Try it — Reproduce word for word, from the entries below, the line with "charge +1 1.30 eV", the line with "E_ZPE 1.699 eV", and every line between them, and nothing more.

----- Records for this exercise -----

DFT results

* a 5-layer stack of H-MoTe2 in AbA CaC AbA CaC AbA stacking, sites lettered from the bottom, anions in capitals: LDA (remark: not checked against measurements) change in average atomic-site electrostatic potential from layer 1 to layer 2 (numbered from the bottom up) 75.5 mV, change in average atomic-site electrostatic potential from layer 2 to layer 3 (numbered from the bottom up) -59.0 mV, change in average atomic-site electrostatic potential from layer 3 to layer 4 (numbered from the bottom up) 59.0 mV, change in average atomic-site electrostatic potential from layer 4 to layer 5 (numbered from the bottom up) -75.5 mV
* amorphous In-Ga-Zn-O (In:Ga:Zn = 1:3:6), O atom (bonded to 2 Ga and 1 Zn; 2.77 Å from the defect) at interstitial H (charge +1; as a hydroxyl; nearest metals Ga at 2.3 Å, Zn at 2.5 Å, In at 2.6 Å, In at 2.9 Å and Ga at 2.9 Å): r2SCAN (remark: not checked against measurements; a learned potential made the glass; without the cell's charged background, about 0.2 eV higher per unit of positive charge; with the core hole its sign may differ) initial-state ΔBE(O 1s) vs. the O mean in the defect-free film -0.35 eV, change in the atom's initial-state O 1s binding energy on introducing the defect 0.11 eV
* α-cristobalite SiO₂(101) slab with 4.9 single Si–OH groups per square nanometer of surface, reaction O-H* + SiH2(NHtBu)2 → O-SiH(NHtBu)2* + H2 (first ligand exchange), 1.63 nm² cell: r2SCAN+rVV10 post-reaction HOMO level of the slab relative to E_vac (any gaseous by-product removed) -5.87 eV, slab LUMO energy relative to vacuum after the reaction step (any gaseous product removed) -1.15 eV, shift in the cell's dipole toward the vacuum after the step and purge of any gaseous product, referenced to the pre-step surface 0.40 e Å
* trigonal Pt₂Al₃ intermetallic (space group #164), random substitution of platinum by aluminum, 6.0 per 100 lattice sites, or 15% of the Pt sites: PBEsol calculated density 8.66 g/cc, ΔV/V0 vs. the defect-free crystal with equal site count (uncertainty ≥ 0.5 percentage points) 1.7 %
* H-covered Si(110) surface, apart from the reacting sites, reaction C2H2(g) → C2H2* (addition to dangling bonds; one C atom bonds to each site) at two top atoms that surface each other across a trough (bare Ge and bare Ge), 1.25 nm² cell: HSE06-D3(BJ)//r2SCAN+rVV10 (remark: not checked against measurements) adsorption energy of the reactant before it reacts (negative values mean binding) -0.21 eV, reaction energy ΔE, separated reactants → product -2.36 eV
* oxygen vacancy near the a-Al₂O₃/a-InGaZnO₄ interface, 4.3 Å into the amorphous Al2O3 from interface 1, at a site bonded to 4 Al: HSE06 (remark: one site in one model) net spin moment of the cell at charge +1 1 Bohr magnetons, d_min(Al–Al) across the vacancy, q = +1 2.91 angstrom, Hirshfeld spin population of the most spin-polarized atom, Al, charge state +1 0.22 Bohr magnetons
* SiClN(CH₃)₂* → N(CH₃)₂* + SiCl* reaction on nickel-terminated δ-Ni₂Si(100) (axes b < a < c): optB88-vdW//rev-vdW-DF2 (remark: not checked against measurements) reaction energy with each species adsorbed separately 0.36 eV
* beta-Si₃N₄, osmium replacing silicon, net spin 1 μB at charge -5 and 0 μB at charge -6: DD-r2SCAN (remark: an unsure charge correction; such values missed their lab check) spectral width of the emission at T = 0 K (h⁺ capture, initial q = -6) 0.53 eV
* Re segregant at the Ta-terminated Mo(110)/WC-type TaN(0001) coincidence interface, one solute atom per 1.05 nm², matched at 15:14 surface cells, rotated by 0.4°, TaN strained by 1.4% and -0.7%: RPBE (remark: the same calculation in r2SCAN missed its lab check; an idealized interface, with no sites tried inside the TaN) solute-induced change in the work of separation per solute atom in the Rice-Wang model, solute on the TaN side after fracture (negative = embrittling) 0.89 eV
* dissociation of adsorbed TaH(CH₃)₃Cl into Ta(CH₃)₃Cl* and H* on Al-terminated Al₃Ta(110): optB88-vdW//rev-vdW-DF2 (remark: the same calculation in rev-vdW-DF2 missed its lab check) reaction barrier measured from the adsorbed reactant 0.58 eV
* SiH₃CH₂CHCH₂* → SiH₂CH₂CHCH₂* + H* on Ni/Si-terminated NiSi(111): rev-vdW-DF2 Si–H distance in the transition state, breaking bond 1.64 angstrom, ν_imag of the transition state (magnitude, slab frozen) 61 cm-1, net charge on the adsorbate at the saddle point (Bader partitioning) -1.14 e, zero-point energy contribution to the forward activation barrier -0.01 eV
* gaseous Al(CH2tBu)Cl2, name: dichloro(neopentyl)aluminium: r2SCAN-D4//ωB97X-D3(BJ) adiabatic ionization potential 8.86 eV
* A-type La₂O₃, missing lanthanum atom, charge -3, atom: O with 3 La at 2.29 to 2.32 Å, 2.5 Å from the defect: HSE06 ΔSCF on r2SCAN geometries (remark: such values missed their lab check) O 1s core-level shift relative to the same site in the perfect crystal -0.76 eV, O 1s binding energy minus its site-averaged value in the defect-free lattice -0.63 eV
* adsorbate-free Si(001)-2×1 with SB steps in the rebonded configuration, reaction H2O(g) → OH* + H* (dissociative adsorption) at the two atoms of the upper terrace's last dimer (bare Si and bare Si), 4.73 nm² cell: r2SCAN+rVV10 (remark: the steps were kept buckled, though a level form with spins is lower in some methods) TS distance between the O and Si atoms that become bonded 1.83 angstrom, TS distance between the H and Si atoms that become bonded 1.91 angstrom, TS bond length of the O–H bond that is cleaved 1.22 angstrom, lower-bound estimate of the transition structure's imaginary frequency 1243 cm-1
* amorphous In-Ga-O with In:Ga = 1:2, O atom (bonded to 2 In and 1 Ga at 1.81 to 2.20 Å), defect-free, quenched sample 1: LAK on r2SCAN geometries (remark: such values missed their lab check; a learned potential made the glass) ¹⁷O C_Q 6.04 MHz
* gaseous MnI(CO)2, name: dicarbonyliodomanganese: PBE0-D3(BJ)//ωB97X-D3(BJ) (remark: not checked against measurements; probably a little low, as the bonds to iodine come out too short) EA_v 1.44 eV, E(neutral) − E(anion) at the anion's equilibrium geometry 2.34 eV
* CuAu-ordered AlGaAs₂, iridium replacing aluminum, an ordered alloy, with the pure elements as reservoirs: HSE06 (remark: a lower state may be missing; a hybrid suits this metal reservoir poorly; not checked against measurements) E_form (EF at midgap) 2.79 eV, favored charge state for the Fermi level at the gap center 0.00 e, defect formation energy at the valence band maximum (q = +1) 2.13 eV, defect formation energy at the valence band maximum (q = 0) 2.79 eV
* interstitial H near the interface of SiO₂ on the polar faces of GaN, 2.2 Å into the GaN from interface 2, the N face, (000-1), of GaN against SiO2, bonded to 1 N at charge +1, bonded to 3 Ga at charge -1: HSE06 (remark: one site in one model; shallow levels aren't counted) charge state with minimum formation energy at the GaN VBM 1 e, charge state with the lowest formation energy for EF at the CBM of GaN -1 e
* hydrogenated amorphous silicon carbide (SiC:H) with 42% H (modelled as Si40C44H60), reaction Si-CH3 + HCl → Si-Cl + CH4 of one molecule with one Si-CH3 bond, at one 1.87 Å bond picked for a low transition state, with the attacked Si bonded to 1 H and 3 C, and the leaving C to 3 H and 1 Si at angles of 107°, 112° and 114° to the bond, with the molecule beside it, before it reacts: r2SCAN+rVV10 (remark: the glass is a bond-switching model) Bader charge on Si at the site of attack 2.71 e, AIM charge on the departing carbon atom -0.71 e, Bader charge q of the Cl from the incoming molecule -0.31 e, partial charge (Bader) on the transferred H 0.31 e
* hexagonal TaN (tantalum nitride) (space group #187), WC-type structure, in tension along [10-11], other stresses relaxed: r2SCAN true tensile stress σ at ε = 1% 5.71 GPa, true tensile stress σ at ε = 2.5% 13.7 GPa, true tensile stress σ at ε = 5% 25.1 GPa, true tensile stress σ at ε = 7.5% 33.2 GPa, true tensile stress σ at ε = 10% 38.0 GPa, true tensile stress σ at ε = 11.7% 38.8 GPa
* BH₃/Rh(111) adsorption system: optB88-vdW//rev-vdW-DF2 (remark: the same calculation in rev-vdW-DF2 missed its lab check) chemisorption or physisorption energy (negative if bound) -2.44 eV
* anatase TiO₂:Sc,Mo (2 Sc and 1 Mo at Ti sites, 8-formula-unit cell), lowest arrangement found, stress-free, space group Cm, the ideal anatase cell's axes a ≤ b: LDA (remark: not checked against measurements) cell parameter a 3.781 angstrom, unit cell parameter b 3.789 angstrom, lattice constant c 9.730 angstrom, formula unit volume Vfu 34.85 Å3, largest absolute difference between a cell angle and 90° 0.2 degrees
* the gas-phase ion-pair formation e⁻ + Ru(dmbd) → Ru⁻ + dmbd⁺ + e⁻, dmbd: 2,3-dimethylbutadiene: CCSD(T)//ωB97X-D3(BJ) (remark: not checked against measurements; some of this molecule's thresholds have a large triples correction; an atom's spin-orbit lowering may be too small) reaction threshold energy from thermochemistry at 0 K 10.19 eV
* H₂O/Ru(10-11) adsorption system: optB88-vdW//rev-vdW-DF2 (remark: the same calculation in rev-vdW-DF2 missed its lab check on binding energies) adsorption Gibbs free energy ΔG_ads(T, p) at T = 200 °C and p = 10 Pa, harmonic approximation 0.40 eV, adsorption Gibbs free energy ΔG_ads(T, p) at T = 300 °C and p = 10 Pa, harmonic approximation 0.60 eV, adsorption Gibbs free energy ΔG_ads(T, p) at T = 400 °C and p = 10 Pa, harmonic approximation 0.81 eV
* the gas-phase silylation InCl3 + SiH4 → In(SiH3)Cl2 + HCl: ωB97M-V//ωB97X-D3(BJ) (remark: not checked against measurements) activation enthalpy at 298 K relative to the separated reactants on the singlet surface 142.7 kJ mol⁻¹
* amorphous form of Ga₂O₃, O atom (bonded to 3 Ga; 2.91 Å from the defect) at an O vacancy (charge +2; the missing O was bonded to 3 Ga; nearest metals Ga at 1.8 Å, Ga at 2.2 Å, Ga at 2.4 Å, Ga at 2.4 Å and Ga at 3.2 Å): LAK on r2SCAN geometries (remark: such values missed their lab check; a learned potential made the glass; includes a lasting rearrangement of the glass) ¹⁷O C_Q 5.18 MHz
* O(2×1)/Mo(110) with threefold-hollow adsorption at θ_O = 0.5, surface Mo atom (bonded to O and 10 Mo, and to S of the adsorbate; 1.1 Å below the adsorbate-free surface's top heavy atom) beside reacted BuSH (split into C4H9S (on Mo) and H (on Mo)), coverage 0.89 per nm²: r2SCAN on r2SCAN+rVV10 geometries (remark: other products may be lower) ground-state Bader charge of Mo 0.55 e, q_Bader(Mo) with the core hole (hole charge included) 0.09 e
* interstitial H in amorphous In-Ga-Zn-O with an In:Ga:Zn atomic ratio of 1:1:2, 162-atom sample no. 7: HSE06 (relaxed in HSE06) (remark: a learned potential made the glass; the activation energy is too high, to judge by measurements; corrected for the glass's own relaxation) percolation barrier for migration, referenced to the deepest site, charge +1 1.30 eV
* reaction IrCl* → Ir* + Cl* on Ir(111) precovered with 7.8 CO per nm², 1.03 nm² cell: harmonic transition-state theory on RPBE//rev-vdW-DF2 (remark: the layer rearranges into a higher form than its reference, and a lower one may exist) log10(kf/s⁻¹) at 200 °C -7.7, log10(kf/s⁻¹) at 300 °C -4.2, log10(kf/s⁻¹) at 400 °C -1.8, log10 of the backward rate constant in site⁻¹ s⁻¹ at 300 °C and unit coverages 6.4
* gaseous (CH2SiCl2)2, name: 1,1,3,3-tetrachloro-1,3-disilacyclobutane: ωB97X-D3(BJ) E_ZPE 1.699 eV
* N + Mg system (two neutral atoms in free space), lowest electronic state found, relative to the separate atoms: scalar-relativistic r2SCAN (remark: not checked against measurements) interatomic potential energy U(r) at r = 0.3 Å 917.2 eV, interatomic potential energy U(r) at r = 0.35 Å 640.4 eV, interatomic potential energy U(r) at r = 0.4 Å 454.5 eV, interatomic potential energy U(r) at r = 0.45 Å 327.8 eV, interatomic potential energy U(r) at r = 0.5 Å 240.2 eV, interatomic potential energy U(r) at r = 0.6 Å 135.5 eV
* gas-phase reaction MgH2 → MgH + H: PBE0-D3(BJ) d_reactant(Mg-H), leaving ligand 1.705 angstrom, sum of Wiberg-Mayer bond orders to the leaving ligand 0.50, relaxed force constant of the bond that breaks 149 N/m, q_Bader(LG), reactant (LG = leaving group) -0.77 e, electronic bond dissociation energy without fragment relaxation 286 kJ mol⁻¹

-----

Task answer —
* interstitial H in amorphous In-Ga-Zn-O with an In:Ga:Zn atomic ratio of 1:1:2, 162-atom sample no. 7: HSE06 (relaxed in HSE06) (remark: a learned potential made the glass; the activation energy is too high, to judge by measurements; corrected for the glass's own relaxation) percolation barrier for migration, referenced to the deepest site, charge +1 1.30 eV
* reaction IrCl* → Ir* + Cl* on Ir(111) precovered with 7.8 CO per nm², 1.03 nm² cell: harmonic transition-state theory on RPBE//rev-vdW-DF2 (remark: the layer rearranges into a higher form than its reference, and a lower one may exist) log10(kf/s⁻¹) at 200 °C -7.7, log10(kf/s⁻¹) at 300 °C -4.2, log10(kf/s⁻¹) at 400 °C -1.8, log10 of the backward rate constant in site⁻¹ s⁻¹ at 300 °C and unit coverages 6.4
* gaseous (CH2SiCl2)2, name: 1,1,3,3-tetrachloro-1,3-disilacyclobutane: ωB97X-D3(BJ) E_ZPE 1.699 eV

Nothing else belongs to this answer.